HOW TO COMPLETE THIS TASK ▸
Please reproduce the entries that follow without a single difference.
#####
Calculated properties

Formula  Symmetry  Case  Functional  Remark  Result
wurtzite Al₀.₆₇Sc₀.₃₃N in which Mg replaces 4.17% of the cations and O replaces 4.17% of the anions  -  cell and ions relaxed to zero stress, single Al₃₀Sc₁₆Mg₂N₄₆O₂ SQS cell  LDA  -  ε_11^S (static, ⊥ c) 9.69; ε_33^S (static) 14.89
the reaction CH3C(CH3)NH* → CH3C(CH3)N* + H* on Mo(110)  -  -  rev-vdW-DF2  -  length of the breaking N-H bond in the transition state 1.37 Å; magnitude of the imaginary vibrational wavenumber at the saddle point, slab kept rigid 1142 1/cm; total net Bader charge of the adsorbed species in the TS geometry -0.87 e; ZPE(TS) − ZPE(reactant state) -0.17 eV
hydrogenated amorphous silicon carbonitride (SiCN:H) with 39% H (modelled as Si36N22C28H54)  -  reaction Si-C + HF → Si-F + H-C of one molecule with one Si-C bond, at one 1.92 Å bond picked for a low transition state, with the attacked Si bonded to 2 N and 2 C, and the leaving C to 1 H and 3 Si at angles of 93°, 102° and 146° to the bond  transition-state theory on r2SCAN+rVV10  not checked against measurements; the glass is a bond-switching model; no tunnelling or back reaction  log10 of the frequency factor in s⁻¹ at 900 °C, zero-point term included 12.5
loss of one Br atom from adsorbed AlHBr to the surface, forming AlH* and Br*, on Al-terminated Al₃Ti(110)  -  -  r2SCAN+rVV10//rev-vdW-DF2  the same calculation in rev-vdW-DF2 missed its lab check  energy barrier for the surface reaction from the adsorbed initial state 0.29 eV
amorphous SiO₂ with 4.1 OH/nm²  -  reaction Ru(tmm)(CO)3 → Ru(tmm)(CO)2* + CO (Ru(tmm)(CO)3 = tricarbonyl(trimethylenemethane)ruthenium) at a full inhibitor layer of HCOOH (bound by HCOOH + OH* → CHO2* + H2O; 4.1 per nm²), cell footprint 1.45 nm², gas pressure set to 10 Pa  transition-state theory on HSE06-D3(BJ)//r2SCAN+rVV10  not checked against measurements; an unconfirmed saddle; one patch of a glass that a learned potential made; the slab has a lower form; with estimated vibrations  Arrhenius activation energy at 250 °C, relative to the adsorbed state 1.80 eV; log10 of the first-order rate constant for reaction of the adsorbed species, in s⁻¹, at 250 °C -5.4; log10(k_−1/s⁻¹) for the reverse step at 250 °C 11.2; log10 of the reaction probability at 250 °C -18.4
β-Ga2O3 (C2/m) with Br on 2.78% of the O sites (1.6×10²¹ cm⁻³)  -  periodic array of neutral dopants, site beside 3 Ga (1 of them tetrahedral), at the undoped r2SCAN lattice, no spin-orbit coupling  HSE06 on r2SCAN geometries  not checked against measurements; forms that distort the whole host were lower  Fermi energy measured from the bottom of the conduction band 1.433 eV
180° domain boundary on (10-10) in wurtzite Al₀.₅₀₀Sc₀.₅₀₀N  -  IDB* zigzag inversion boundary, a single random decoration of 216 lattice sites  PBEsol on r2SCAN+rVV10 geometries  not checked against measurements  domain wall energy 122 mJ/m²; average domain wall migration barrier per unit area for a one-step advance of a flat wall 121 mJ/m²
NiSi₂  Fm-3m  nitrogen interstitial  RPBE + defect scattering theory  not checked against measurements; the real crystal may never be dilute in its defects  residual resistivity per atomic percent in the dilute limit 18.4 μΩ cm per at.%
the reaction Rh(CH2CHCHCH2)(Cp)* + O* → Rh(CH2CHCCH2)(Cp)* + OH* on Rh(111)  -  -  harmonic transition-state theory on rev-vdW-DF2  this method missed its lab check on barriers  base-10 logarithm of the per-site forward rate constant in s⁻¹ at 200 °C and unit coverages -2.5; base-10 logarithm of the per-site forward rate constant in s⁻¹ at 300 °C and unit coverages 0.1; base-10 logarithm of the per-site forward rate constant in s⁻¹ at 400 °C and unit coverages 1.9; log10 of the reverse rate constant in s⁻¹ at 300 °C, per site at unit coverages -3.3
B-doped wurtzite Ga₀.₇₅Sc₀.₂₅N with B on 2.08% of cation sites  -  cell and ions relaxed to zero stress, single Ga₃₅Sc₁₂BN₄₈ SQS cell  r2SCAN+rVV10  -  average volume per cation 23.71 Å³; c/a 1.586; mean wurtzite u value 0.3843
initially bare rutile TiO₂(110) surface at HCl coverage of 0.9 nm⁻²  -  1.15 nm² surface cell  r2SCAN+rVV10  from a provisional projection; sensitive to the slab's thickness  bond-averaged Cl-Ti ICOHP for added Cl atoms with Ti coordination number 1 -4.35 eV; mean ICOBI per Cl–Ti bond, added Cl with 1 Ti neighbours 0.88
HfCp(NMe2)3 adsorbed on bare TiN(100)  -  molecular adsorbate, areal density 0.86 nm⁻²  r2SCAN+rVV10  this method missed its lab check  binding energy to the surface (negative if bound) -2.12 eV
Mg-doped wurtzite ZnO with Mg on 16.7% of cation sites  -  film orientation (0001), +2% biaxial strain, single quasi-random Zn₄₀Mg₈O₄₈ supercell, lowest unconstrained path located for switching 48 formula units  PBEsol  not checked against measurements  transition-state energy for polarization switching, relative to the initial polar state 49.2 meV per formula unit
β-Si₃N₄ (0001) with surface densities of 6.0 nm⁻² for NH₂ and 6.0 nm⁻² for NH  -  O atom (in C5H13O2Si; bonded to C and Si; one of 2 alike) of the adsorbed product of the step N-H* + Si(nPr)(OMe)3 → N-Si(nPr)(OMe)2* + MeOH, surface coverage 0.67 nm⁻²  r2SCAN ΔSCF on r2SCAN+rVV10 geometries  not checked against measurements; the product may have lower forms  core-level O 1s binding-energy shift (relative to O bonded to C and Si in gaseous Si(nPr)(OMe)3) -1.48 eV; initial-state part of the O 1s shift (relative to O bonded to C and Si in gaseous Si(nPr)(OMe)3) -0.48 eV; final-state (screening) part of the O 1s shift (relative to O bonded to C and Si in gaseous Si(nPr)(OMe)3) -1.00 eV
amorphous InGaZnO4  -  O atom (neighbours Ga at 1.84 Å (which has 4 O), Zn at 1.89 Å (3 O), Zn at 2.03 Å (4 O); 3.07 Å from the defect) at interstitial H (charge 0; as H on metal; nearest metals Zn at 1.7 Å, Zn at 1.7 Å, Ga at 3.1 Å, Ga at 3.2 Å and Zn at 3.4 Å)  LAK on r2SCAN geometries  a learned potential made the glass; the structure isn't a minimum in HSE06; this form is never the stable one in HSE06  local s spin magnetization inside the PAW sphere 0.002 electrons; p-projected spin density integrated over the atomic PAW sphere 0.082 electrons
reaction CCCC* → 2 C2* on Al-terminated γ-TiAl(110)  -  -  harmonic transition-state theory on optB88-vdW//rev-vdW-DF2  the same calculation in rev-vdW-DF2 missed its lab check on barriers  log10(k_f/s⁻¹) at 200 °C 6.2; log10(k_f/s⁻¹) at 300 °C 7.5; log10(k_f/s⁻¹) at 400 °C 8.4; log10 of the reverse rate constant in s⁻¹ at 300 °C, per site at unit coverages 6.5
#####
REPLY ▸
Calculated properties

Formula  Symmetry  Case  Functional  Remark  Result
wurtzite Al₀.₆₇Sc₀.₃₃N in which Mg replaces 4.17% of the cations and O replaces 4.17% of the anions  -  cell and ions relaxed to zero stress, single Al₃₀Sc₁₆Mg₂N₄₆O₂ SQS cell  LDA  -  ε_11^S (static, ⊥ c) 9.69; ε_33^S (static) 14.89
the reaction CH3C(CH3)NH* → CH3C(CH3)N* + H* on Mo(110)  -  -  rev-vdW-DF2  -  length of the breaking N-H bond in the transition state 1.37 Å; magnitude of the imaginary vibrational wavenumber at the saddle point, slab kept rigid 1142 1/cm; total net Bader charge of the adsorbed species in the TS geometry -0.87 e; ZPE(TS) − ZPE(reactant state) -0.17 eV
hydrogenated amorphous silicon carbonitride (SiCN:H) with 39% H (modelled as Si36N22C28H54)  -  reaction Si-C + HF → Si-F + H-C of one molecule with one Si-C bond, at one 1.92 Å bond picked for a low transition state, with the attacked Si bonded to 2 N and 2 C, and the leaving C to 1 H and 3 Si at angles of 93°, 102° and 146° to the bond  transition-state theory on r2SCAN+rVV10  not checked against measurements; the glass is a bond-switching model; no tunnelling or back reaction  log10 of the frequency factor in s⁻¹ at 900 °C, zero-point term included 12.5
loss of one Br atom from adsorbed AlHBr to the surface, forming AlH* and Br*, on Al-terminated Al₃Ti(110)  -  -  r2SCAN+rVV10//rev-vdW-DF2  the same calculation in rev-vdW-DF2 missed its lab check  energy barrier for the surface reaction from the adsorbed initial state 0.29 eV
amorphous SiO₂ with 4.1 OH/nm²  -  reaction Ru(tmm)(CO)3 → Ru(tmm)(CO)2* + CO (Ru(tmm)(CO)3 = tricarbonyl(trimethylenemethane)ruthenium) at a full inhibitor layer of HCOOH (bound by HCOOH + OH* → CHO2* + H2O; 4.1 per nm²), cell footprint 1.45 nm², gas pressure set to 10 Pa  transition-state theory on HSE06-D3(BJ)//r2SCAN+rVV10  not checked against measurements; an unconfirmed saddle; one patch of a glass that a learned potential made; the slab has a lower form; with estimated vibrations  Arrhenius activation energy at 250 °C, relative to the adsorbed state 1.80 eV; log10 of the first-order rate constant for reaction of the adsorbed species, in s⁻¹, at 250 °C -5.4; log10(k_−1/s⁻¹) for the reverse step at 250 °C 11.2; log10 of the reaction probability at 250 °C -18.4
β-Ga2O3 (C2/m) with Br on 2.78% of the O sites (1.6×10²¹ cm⁻³)  -  periodic array of neutral dopants, site beside 3 Ga (1 of them tetrahedral), at the undoped r2SCAN lattice, no spin-orbit coupling  HSE06 on r2SCAN geometries  not checked against measurements; forms that distort the whole host were lower  Fermi energy measured from the bottom of the conduction band 1.433 eV
180° domain boundary on (10-10) in wurtzite Al₀.₅₀₀Sc₀.₅₀₀N  -  IDB* zigzag inversion boundary, a single random decoration of 216 lattice sites  PBEsol on r2SCAN+rVV10 geometries  not checked against measurements  domain wall energy 122 mJ/m²; average domain wall migration barrier per unit area for a one-step advance of a flat wall 121 mJ/m²
NiSi₂  Fm-3m  nitrogen interstitial  RPBE + defect scattering theory  not checked against measurements; the real crystal may never be dilute in its defects  residual resistivity per atomic percent in the dilute limit 18.4 μΩ cm per at.%
the reaction Rh(CH2CHCHCH2)(Cp)* + O* → Rh(CH2CHCCH2)(Cp)* + OH* on Rh(111)  -  -  harmonic transition-state theory on rev-vdW-DF2  this method missed its lab check on barriers  base-10 logarithm of the per-site forward rate constant in s⁻¹ at 200 °C and unit coverages -2.5; base-10 logarithm of the per-site forward rate constant in s⁻¹ at 300 °C and unit coverages 0.1; base-10 logarithm of the per-site forward rate constant in s⁻¹ at 400 °C and unit coverages 1.9; log10 of the reverse rate constant in s⁻¹ at 300 °C, per site at unit coverages -3.3
B-doped wurtzite Ga₀.₇₅Sc₀.₂₅N with B on 2.08% of cation sites  -  cell and ions relaxed to zero stress, single Ga₃₅Sc₁₂BN₄₈ SQS cell  r2SCAN+rVV10  -  average volume per cation 23.71 Å³; c/a 1.586; mean wurtzite u value 0.3843
initially bare rutile TiO₂(110) surface at HCl coverage of 0.9 nm⁻²  -  1.15 nm² surface cell  r2SCAN+rVV10  from a provisional projection; sensitive to the slab's thickness  bond-averaged Cl-Ti ICOHP for added Cl atoms with Ti coordination number 1 -4.35 eV; mean ICOBI per Cl–Ti bond, added Cl with 1 Ti neighbours 0.88
HfCp(NMe2)3 adsorbed on bare TiN(100)  -  molecular adsorbate, areal density 0.86 nm⁻²  r2SCAN+rVV10  this method missed its lab check  binding energy to the surface (negative if bound) -2.12 eV
Mg-doped wurtzite ZnO with Mg on 16.7% of cation sites  -  film orientation (0001), +2% biaxial strain, single quasi-random Zn₄₀Mg₈O₄₈ supercell, lowest unconstrained path located for switching 48 formula units  PBEsol  not checked against measurements  transition-state energy for polarization switching, relative to the initial polar state 49.2 meV per formula unit
β-Si₃N₄ (0001) with surface densities of 6.0 nm⁻² for NH₂ and 6.0 nm⁻² for NH  -  O atom (in C5H13O2Si; bonded to C and Si; one of 2 alike) of the adsorbed product of the step N-H* + Si(nPr)(OMe)3 → N-Si(nPr)(OMe)2* + MeOH, surface coverage 0.67 nm⁻²  r2SCAN ΔSCF on r2SCAN+rVV10 geometries  not checked against measurements; the product may have lower forms  core-level O 1s binding-energy shift (relative to O bonded to C and Si in gaseous Si(nPr)(OMe)3) -1.48 eV; initial-state part of the O 1s shift (relative to O bonded to C and Si in gaseous Si(nPr)(OMe)3) -0.48 eV; final-state (screening) part of the O 1s shift (relative to O bonded to C and Si in gaseous Si(nPr)(OMe)3) -1.00 eV
amorphous InGaZnO4  -  O atom (neighbours Ga at 1.84 Å (which has 4 O), Zn at 1.89 Å (3 O), Zn at 2.03 Å (4 O); 3.07 Å from the defect) at interstitial H (charge 0; as H on metal; nearest metals Zn at 1.7 Å, Zn at 1.7 Å, Ga at 3.1 Å, Ga at 3.2 Å and Zn at 3.4 Å)  LAK on r2SCAN geometries  a learned potential made the glass; the structure isn't a minimum in HSE06; this form is never the stable one in HSE06  local s spin magnetization inside the PAW sphere 0.002 electrons; p-projected spin density integrated over the atomic PAW sphere 0.082 electrons
reaction CCCC* → 2 C2* on Al-terminated γ-TiAl(110)  -  -  harmonic transition-state theory on optB88-vdW//rev-vdW-DF2  the same calculation in rev-vdW-DF2 missed its lab check on barriers  log10(k_f/s⁻¹) at 200 °C 6.2; log10(k_f/s⁻¹) at 300 °C 7.5; log10(k_f/s⁻¹) at 400 °C 8.4; log10 of the reverse rate constant in s⁻¹ at 300 °C, per site at unit coverages 6.5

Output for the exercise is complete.